Exercise details — Retype exactly the lines that run from the start of the data to the line holding "P_W at the unstable", including both, and only those.

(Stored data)
First-principles data

P_W at the unstable stacking fault along the 1/2[1-11] slip path on (110) in wolfram (W) in Im-3m, No. 229 was studied in r²SCAN (remark: not checked against measurements), where its ΔE_seg (site adjacent to the fault plane, nearest position, negative = segregation favored) equals -1.295 eV and its change in fault energy per 1% of sites, estimated for a dilute random solid solution equals -60.5 mJ/m².
One N atom replacing one C atom at the (5,3)-type triple Shockley SF on (0001) in carborundum (SiC) in P63mc, No. 186 (4H polytype, Zhdanov symbol read towards the Si-terminated face, charge state q = +1) was studied in r2SCAN (VASP) (remark: not checked against measurements; uncertain by about 0.01 eV from the potential step across the fault), where its segregation energy (on the site nearest the fault plane, negative if bound, from the bulk's hexagonal site, from the side of the polar fault on which the guest's energy is lower) equals 0.238 eV and its segregation energy (on the lowest site near the fault, negative if bound, from the bulk's hexagonal site, from the side of the polar fault on which the guest's energy is lower) equals 0.091 eV.
Within RPBE on r2SCAN geometries, Cu_Ta at the unstable stacking fault along the 1/2[1-11] slip path on (110) in elemental tantalum (Ta) in Im-3m, No. 229 (remark: not checked against measurements) is found to have a ΔE_seg (site adjacent to the fault plane, nearest position, negative = segregation favored) of -0.104 eV.
Within r²SCAN, N_O at the (11-20) prismatic stacking fault in zinc monoxide (ZnO) in P63mc, No. 186 (displacement vector 1/2[1-101], charge state -1) (remark: not checked against measurements) is found to have a ΔE_seg (site adjacent to the fault plane, nearest position, negative = segregation favored) of 0.166 eV and an E_seg at the most stable site near the fault, negative for binding of -0.042 eV.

Calculated properties

O12P4Sb (P21); DFT (r2SCAN); depth of the other spin channel's band edge below the valence band maximum 1.31 eV; opposite-spin conduction band edge above the CBM 4.19 eV
BaCu2EuF2S2 (P4mm); DFT (r2SCAN); depth of the other spin channel's band edge below the valence band maximum 1.54 eV; opposite-spin conduction band edge above the CBM 0.02 eV
CoI10Y6 (P-1); r²SCAN+rVV10; depth of the other spin channel's band edge below the valence band maximum 0.21 eV; opposite-spin conduction band edge above the CBM 0.54 eV
Cl6CoCsLa (C2); r²SCAN+U+rVV10; depth of the other spin channel's band edge below the valence band maximum 0.07 eV; opposite-spin conduction band edge above the CBM 1.26 eV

{"formula": "Lu2LiCsSe4", "sg": "No. 166", "xc": "r2SCAN+rVV10", "mass per unit volume [g/cm3]": 6.42, "E_compound − E_competing phases [meV per atom]": 9, "E_coh [eV atom⁻¹]": 4.73}
{"formula": "ReNaK2H6", "sg": "No. 225", "xc": "r2SCAN+rVV10", "mass per unit volume [g/cm3]": 3.61, "E_compound − E_competing phases [meV per atom]": 165, "E_coh [eV atom⁻¹]": 2.65}
{"formula": "Sn6Mn6Sc", "sg": "No. 191", "xc": "r²SCAN", "heat of formation [eV atom⁻¹]": -0.2}
{"formula": "KCmPd6", "sg": "No. 225", "xc": "r²SCAN", "remark": "the magnetic order is undecided", "largest local moment [μ_B]": 6.75, "magnetization [T]": 0.00, "magnitude of the spin polarisation of the Fermi-level density of states [%]": 0.0, "energy advantage of parallel spin alignment over the best alternative arrangement [meV per magnetic atom]": -2}
{"formula": "Fe2NaAs2", "sg": "No. 139", "xc": "r²SCAN", "volume per atom [Å^3/atom]": 19}
{"formula": "YB3O6", "sg": "No. 72", "xc": "r²SCAN", "volume per atom [Å^3/atom]": 10}
{"formula": "LaI2", "sg": "No. 139", "xc": "r2SCAN+rVV10", "mass per unit volume [g/cm3]": 6.01, "E_coh [eV atom⁻¹]": 4.02, "Fermi-level density of states [per eV per atom]": 0.377}
{"formula": "Ga2Ni2NbZr", "sg": "No. 189", "xc": "r²SCAN", "volume per atom [Å^3/atom]": 15}
{"formula": "TiFeBr2F5", "sg": "No. 65", "xc": "r2SCAN+U", "heat of formation [eV atom⁻¹]": -2.5}
{"formula": "CdTi2Cl6", "sg": "C2", "xc": "r2SCAN+U+rVV10", "volume per atom [Å^3/atom]": 24}
{"formula": "NiSc2As2", "sg": "No. 186", "xc": "r²SCAN", "mass per unit volume [g/cm3]": 5.66, "E_compound − E_competing phases [meV per atom]": 10, "E_coh [eV atom⁻¹]": 4.97, "Fermi-level density of states [per eV per atom]": 0.11}
{"formula": "Bi3Mg2CaLi3", "sg": "No. 44", "xc": "HSE", "theoretical minimum direct energy gap [eV]": 1.28, "mass per unit volume [g/cm3]": 4.89}
{"formula": "V6BAs2", "sg": "No. 189", "xc": "GGA-PBEsol", "mass per unit volume [g/cm3]": 6.93, "Fermi-level density of states [per eV per atom]": 0.63}
{"formula": "SbAs", "sg": "No. 198", "xc": "r2SCAN+rVV10", "net magnetic moment μ [μB per atom]": 0.0}
{"formula": "MoVCsCl6", "sg": "No. 156", "xc": "r2SCAN+U+rVV10", "net magnetic moment μ [μB per atom]": 0.0}
{"formula": "V5Se4", "sg": "No. 87", "xc": "r²SCAN", "mass per unit volume [g/cm3]": 5.78, "E_compound − E_competing phases [meV per atom]": 70, "E_coh [eV atom⁻¹]": 4.59, "Fermi-level density of states [per eV per atom]": 0.07}
{"formula": "PtPdV6", "sg": "No. 200", "xc": "r²SCAN", "mass per unit volume [g/cm3]": 9.14, "E_coh [eV atom⁻¹]": 5.05, "Fermi-level density of states [per eV per atom]": 0.98}
{"formula": "Ni4CoSc", "sg": "No. 216", "xc": "r²SCAN", "heat of formation [eV atom⁻¹]": -0.2}
{"formula": "Ba2VO4", "sg": "I4/mmm", "xc": "r2SCAN+U", "largest local moment [μ_B]": 0.78, "magnetization [T]": 0.00, "energy advantage of parallel spin alignment over the best alternative arrangement [meV per magnetic atom]": -51}
{"formula": "TlS", "sg": "No. 205", "xc": "r²SCAN", "net magnetic moment μ [μB per atom]": 0.0}
{"formula": "TcCs2Br6", "sg": "No. 225", "xc": "r²SCAN", "theoretical minimum direct energy gap [eV]": 1.98}
{"formula": "TaLa2LiO6", "sg": "No. 148", "xc": "r²SCAN", "heat of formation [eV atom⁻¹]": -3.4}
{"formula": "In3HgAu2Y3", "sg": "No. 189", "xc": "r²SCAN", "volume per atom [Å^3/atom]": 23}
{"formula": "Hf4B2O11", "sg": "No. 1", "xc": "GGA-PBE", "theoretical minimum direct energy gap [eV]": 4.12}
{"formula": "CaCo2RuB2", "sg": "Cmmm", "case": "no spin", "xc": "r²SCAN", "theoretical band gap [eV]": 0.0}
{"formula": "ScY2B4N", "sg": "No. 166", "xc": "GGA-PBE", "net magnetic moment μ [μB per atom]": 0.0}
{"formula": "KAs", "sg": "No. 19", "xc": "r2SCAN+rVV10", "mass per unit volume [g/cm3]": 3.10, "E_compound − E_competing phases [meV per atom]": -26, "E_coh [eV atom⁻¹]": 2.58}
{"formula": "Co2RbTeO6", "sg": "No. 40", "xc": "r2SCAN+rVV10", "shear modulus of elasticity [GPa]": 30, "Young modulus [GPa]": 78}
{"formula": "Tl2Cs3Cl5", "sg": "No. 87", "xc": "r2SCAN+rVV10", "net magnetic moment μ [μB per atom]": 0.0}
{"formula": "TlYS2", "sg": "P63/mmc", "xc": "r²SCAN", "mass per unit volume [g/cm3]": 5.60, "E_compound − E_competing phases [meV per atom]": 41, "E_coh [eV atom⁻¹]": 4.72}
{"formula": "NbO2Br", "sg": "No. 40", "xc": "HSE", "theoretical band gap [eV]": 2.6}
{"formula": "ReCoO4Br", "sg": "No. 186", "xc": "r²SCAN", "volume per atom [Å^3/atom]": 21}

Solution to the exercise —
First-principles data

P_W at the unstable stacking fault along the 1/2[1-11] slip path on (110) in wolfram (W) in Im-3m, No. 229 was studied in r²SCAN (remark: not checked against measurements), where its ΔE_seg (site adjacent to the fault plane, nearest position, negative = segregation favored) equals -1.295 eV and its change in fault energy per 1% of sites, estimated for a dilute random solid solution equals -60.5 mJ/m².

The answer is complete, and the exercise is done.